[Directions] Please print every record below exactly as it appears.

━━━ Dataset records

Calculations on Sn2SiGe2 in R3m, no. 160 ((0001) plane strained biaxially by +2.4%) with GFN1-xTB (tight binding) yield a volume of 28.1 Å³ per atom.
Calculations on Sc6TaO12 in R-3 with SevenNet-l3i5 (machine-learned potential) yield a shear modulus (Hill average) of 53.95 GPa, a Young's modulus (Hill average) of 143.9 GPa, an elastic constant C11 of 205.0 GPa, an elastic constant C12 of 114.4 GPa, an elastic constant C13 of 103.1 GPa and an elastic constant C33 of 252.2 GPa.
Calculations on Sn2Ge3Se5 in Immm, no. 71 (+3% equibiaxial strain in (001), other strain components zero) with PET-MAD-S 1.6 (machine-learned potential) yield an energy relative to the unstrained cell of 16.68 meV/atom and a mean in-plane stress, positive in tension of 3.448 GPa.
With r2SCAN+D3(BJ)-ATM, we obtain for C12H30I4N2 in C2/m, no. 12 a lowest optical phonon at the zone centre (negative if imaginary) of 27.26 cm⁻¹, a mean electronic relative permittivity of 3.317 and a long-wavelength refractive index (mean over directions) of 1.821.
Calculations on Mn2Au3 in I4/mmm (+1% biaxial strain in the (001) plane) with rSCAN yield a calculated band gap of 0.00 eV.
With r2SCAN meta-GGA, we obtain for Ga2AsSb in Aem2, no. 39 a calculated smallest direct gap of 0.455 eV. Experiment gives GaAs0.5Sb0.5 (alloy, F-43m) a band gap of 0.81 eV.
With vdW-DF3-opt1, we obtain for Ti3Pd5 in P4/mmm, no. 123 a density of states within about 0.2 eV of the Fermi level of 0.673 states/eV per atom.
With HSE06 hybrid DFT, we obtain for Hf2Ti4PtSb in Pm a volume of 17.9 Å³ per atom.
With DFT (PBEsol), we obtain for Y3Si2C2 in I4/mmm, no. 139 (fixed U3Si2C2 cell) a mean distance to the nearest neighbour of 2.059 Å and a mean distance from the Y site to its first shell of neighbours of 2.770 Å.
With SevenNet-0 (machine-learned potential), we obtain for Pd6FeAl2 in Fmmm, no. 69 (remark: doubtful: it relaxed to a cell whose proportions differ from the given one's by over 8%; without LO-TO splitting) a highest zone-center phonon frequency of 278 cm⁻¹.
Calculations on AgYPo2 in Imma with PET-MAD-S 1.6 (machine-learned potential) yield a formation energy of -0.68 eV per atom.
With DFT-LDA, we obtain for Ge2SSe in P4/mmm, no. 123 a volume of 19.8 Å³ per atom.
With MACE-MPA-0 (machine-learned potential), we obtain for La4GePTe2 in Cmmm an energy relative to the P2/m order of 93.03 meV/atom.
Calculations on Al2CuInO5 in P3m1, no. 156 with HSE06 hybrid DFT (remark: doubtful: the k-mesh, or the interpolation on it, may be too coarse) yield a largest spin moment on one atom of 0.054 μB.
With HLE16, we obtain for Tl2Te in P-3m1, no. 164 ((0001) plane strained biaxially by +4.5%) a calculated smallest direct gap of 1.837 eV.
With OFR2, we obtain for InSbSSe2 in P3m1 a calculated smallest direct gap of 0.563 eV.
Calculations on ZrRhGa in P63/mmc, no. 194 with OFR2 yield a volume of 16.1 Å³ per atom.
Calculations on LaFeCuAl5 in Imm2 with DFT (PBEsol) yield a volume of 17.1 Å³ per atom.
Calculations on KNaCu2TeSe in P-3m1, no. 164 ([11-20]–[1-100] shear strain: +1.8%) with r2SCAN meta-GGA yield an energy relative to the unstrained cell of 0.787 meV/atom and a shear stress of 0.590 GPa.
With HSE06+D3(BJ), we obtain for C4H4GaI3N2 in P-1 (remark: doubtful) a mean electron effective mass of 5.10 electron masses.
Calculations on SnBiS in C2/m, no. 12 with rev-vdW-DF2 yield a volume of 30.1 Å³ per atom.
With vdW-DF2, we obtain for C2H10N2Te5 in P21212, no. 18 (remark: doubtful: it includes the strain energy of another functional's geometry) a formation energy of 0.15 eV per atom.
Calculations on V2IrNi2Si4 in P3m1 with SCAN yield a net magnetic moment of 0.20 μB per atom.
With r2SCAN meta-GGA, we obtain for RuAg2Cu3 in P3m1, no. 156 ((0001) plane strained biaxially by +1.2%) a density of states within about 0.2 eV of the Fermi level of 0.455 states/eV per atom and a spin polarisation near the Fermi level of -8.17 %.
With r2SCAN meta-GGA, we obtain for ferberite (FeWO4) in P2/c, no. 13 ((001) plane strained biaxially by +2.25%) a net magnetic moment of 0.67 μB per atom.
Calculations on Pb6Cd4Se4TeS5 in Pm, no. 6 with DFT (PBEsol) yield a formation energy of -0.49 eV per atom.
Calculations on In2Ga3P4As in Cm, no. 8 (uniaxially strained by -1% along [100]) with HSE06 hybrid DFT yield a longest distance from Ga to its first shell of neighbours of 2.444 Å and a mean transverse strain of 0.212 %.
Calculations on Ca2AsI in P3m1, no. 156 ([0001]–[1-100] shear strain: +2.25%) with PET-MAD-S 1.6 (machine-learned potential) yield an energy relative to the unstrained cell of -0.314 meV/atom and a shear stress of -0.109 GPa.
With DFT (PBEsol), we obtain for Sr3ZnO4 in Amm2, no. 38 (fixed Ba3ZnO4 cell) a calculated band gap of 1.58 eV.
Calculations on AuIn3Sb2Te2 in P-4m2 with DFT (PBEsol) yield a bulk modulus of 46 GPa.
Calculations on V2CoNiSi2 in P-4m2, no. 115 (+1% equibiaxial strain in (001), other strain components zero) with AM05 yield a calculated band gap of 0.00 eV.
With Stillinger-Weber (force field), we obtain for a 2D sheet of WMoS3Se a lowest optical phonon at the zone centre (negative if imaginary) of 130.3 cm⁻¹.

━━━━━━

[Solution for this problem]
Calculations on Sn2SiGe2 in R3m, no. 160 ((0001) plane strained biaxially by +2.4%) with GFN1-xTB (tight binding) yield a volume of 28.1 Å³ per atom.
Calculations on Sc6TaO12 in R-3 with SevenNet-l3i5 (machine-learned potential) yield a shear modulus (Hill average) of 53.95 GPa, a Young's modulus (Hill average) of 143.9 GPa, an elastic constant C11 of 205.0 GPa, an elastic constant C12 of 114.4 GPa, an elastic constant C13 of 103.1 GPa and an elastic constant C33 of 252.2 GPa.
Calculations on Sn2Ge3Se5 in Immm, no. 71 (+3% equibiaxial strain in (001), other strain components zero) with PET-MAD-S 1.6 (machine-learned potential) yield an energy relative to the unstrained cell of 16.68 meV/atom and a mean in-plane stress, positive in tension of 3.448 GPa.
With r2SCAN+D3(BJ)-ATM, we obtain for C12H30I4N2 in C2/m, no. 12 a lowest optical phonon at the zone centre (negative if imaginary) of 27.26 cm⁻¹, a mean electronic relative permittivity of 3.317 and a long-wavelength refractive index (mean over directions) of 1.821.
Calculations on Mn2Au3 in I4/mmm (+1% biaxial strain in the (001) plane) with rSCAN yield a calculated band gap of 0.00 eV.
With r2SCAN meta-GGA, we obtain for Ga2AsSb in Aem2, no. 39 a calculated smallest direct gap of 0.455 eV. Experiment gives GaAs0.5Sb0.5 (alloy, F-43m) a band gap of 0.81 eV.
With vdW-DF3-opt1, we obtain for Ti3Pd5 in P4/mmm, no. 123 a density of states within about 0.2 eV of the Fermi level of 0.673 states/eV per atom.
With HSE06 hybrid DFT, we obtain for Hf2Ti4PtSb in Pm a volume of 17.9 Å³ per atom.
With DFT (PBEsol), we obtain for Y3Si2C2 in I4/mmm, no. 139 (fixed U3Si2C2 cell) a mean distance to the nearest neighbour of 2.059 Å and a mean distance from the Y site to its first shell of neighbours of 2.770 Å.
With SevenNet-0 (machine-learned potential), we obtain for Pd6FeAl2 in Fmmm, no. 69 (remark: doubtful: it relaxed to a cell whose proportions differ from the given one's by over 8%; without LO-TO splitting) a highest zone-center phonon frequency of 278 cm⁻¹.
Calculations on AgYPo2 in Imma with PET-MAD-S 1.6 (machine-learned potential) yield a formation energy of -0.68 eV per atom.
With DFT-LDA, we obtain for Ge2SSe in P4/mmm, no. 123 a volume of 19.8 Å³ per atom.
With MACE-MPA-0 (machine-learned potential), we obtain for La4GePTe2 in Cmmm an energy relative to the P2/m order of 93.03 meV/atom.
Calculations on Al2CuInO5 in P3m1, no. 156 with HSE06 hybrid DFT (remark: doubtful: the k-mesh, or the interpolation on it, may be too coarse) yield a largest spin moment on one atom of 0.054 μB.
With HLE16, we obtain for Tl2Te in P-3m1, no. 164 ((0001) plane strained biaxially by +4.5%) a calculated smallest direct gap of 1.837 eV.
With OFR2, we obtain for InSbSSe2 in P3m1 a calculated smallest direct gap of 0.563 eV.
Calculations on ZrRhGa in P63/mmc, no. 194 with OFR2 yield a volume of 16.1 Å³ per atom.
Calculations on LaFeCuAl5 in Imm2 with DFT (PBEsol) yield a volume of 17.1 Å³ per atom.
Calculations on KNaCu2TeSe in P-3m1, no. 164 ([11-20]–[1-100] shear strain: +1.8%) with r2SCAN meta-GGA yield an energy relative to the unstrained cell of 0.787 meV/atom and a shear stress of 0.590 GPa.
With HSE06+D3(BJ), we obtain for C4H4GaI3N2 in P-1 (remark: doubtful) a mean electron effective mass of 5.10 electron masses.
Calculations on SnBiS in C2/m, no. 12 with rev-vdW-DF2 yield a volume of 30.1 Å³ per atom.
With vdW-DF2, we obtain for C2H10N2Te5 in P21212, no. 18 (remark: doubtful: it includes the strain energy of another functional's geometry) a formation energy of 0.15 eV per atom.
Calculations on V2IrNi2Si4 in P3m1 with SCAN yield a net magnetic moment of 0.20 μB per atom.
With r2SCAN meta-GGA, we obtain for RuAg2Cu3 in P3m1, no. 156 ((0001) plane strained biaxially by +1.2%) a density of states within about 0.2 eV of the Fermi level of 0.455 states/eV per atom and a spin polarisation near the Fermi level of -8.17 %.
With r2SCAN meta-GGA, we obtain for ferberite (FeWO4) in P2/c, no. 13 ((001) plane strained biaxially by +2.25%) a net magnetic moment of 0.67 μB per atom.
Calculations on Pb6Cd4Se4TeS5 in Pm, no. 6 with DFT (PBEsol) yield a formation energy of -0.49 eV per atom.
Calculations on In2Ga3P4As in Cm, no. 8 (uniaxially strained by -1% along [100]) with HSE06 hybrid DFT yield a longest distance from Ga to its first shell of neighbours of 2.444 Å and a mean transverse strain of 0.212 %.
Calculations on Ca2AsI in P3m1, no. 156 ([0001]–[1-100] shear strain: +2.25%) with PET-MAD-S 1.6 (machine-learned potential) yield an energy relative to the unstrained cell of -0.314 meV/atom and a shear stress of -0.109 GPa.
With DFT (PBEsol), we obtain for Sr3ZnO4 in Amm2, no. 38 (fixed Ba3ZnO4 cell) a calculated band gap of 1.58 eV.
Calculations on AuIn3Sb2Te2 in P-4m2 with DFT (PBEsol) yield a bulk modulus of 46 GPa.
Calculations on V2CoNiSi2 in P-4m2, no. 115 (+1% equibiaxial strain in (001), other strain components zero) with AM05 yield a calculated band gap of 0.00 eV.
With Stillinger-Weber (force field), we obtain for a 2D sheet of WMoS3Se a lowest optical phonon at the zone centre (negative if imaginary) of 130.3 cm⁻¹.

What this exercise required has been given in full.